What you will do – Retype the data that follows with no alterations, please.

Raw data –

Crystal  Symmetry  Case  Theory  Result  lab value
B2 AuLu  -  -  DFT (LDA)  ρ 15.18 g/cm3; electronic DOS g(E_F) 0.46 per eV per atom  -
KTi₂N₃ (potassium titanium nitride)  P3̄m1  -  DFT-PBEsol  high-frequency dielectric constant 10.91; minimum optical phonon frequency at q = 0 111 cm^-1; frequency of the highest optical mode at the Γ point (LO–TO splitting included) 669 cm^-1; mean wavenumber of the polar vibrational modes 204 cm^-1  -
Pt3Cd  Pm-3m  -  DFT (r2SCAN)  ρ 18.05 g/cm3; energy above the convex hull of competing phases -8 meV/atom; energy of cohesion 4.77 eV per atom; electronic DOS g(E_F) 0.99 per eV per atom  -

Result of the exercise –
Crystal  Symmetry  Case  Theory  Result  lab value
B2 AuLu  -  -  DFT (LDA)  ρ 15.18 g/cm3; electronic DOS g(E_F) 0.46 per eV per atom  -
KTi₂N₃ (potassium titanium nitride)  P3̄m1  -  DFT-PBEsol  high-frequency dielectric constant 10.91; minimum optical phonon frequency at q = 0 111 cm^-1; frequency of the highest optical mode at the Γ point (LO–TO splitting included) 669 cm^-1; mean wavenumber of the polar vibrational modes 204 cm^-1  -
Pt3Cd  Pm-3m  -  DFT (r2SCAN)  ρ 18.05 g/cm3; energy above the convex hull of competing phases -8 meV/atom; energy of cohesion 4.77 eV per atom; electronic DOS g(E_F) 0.99 per eV per atom  -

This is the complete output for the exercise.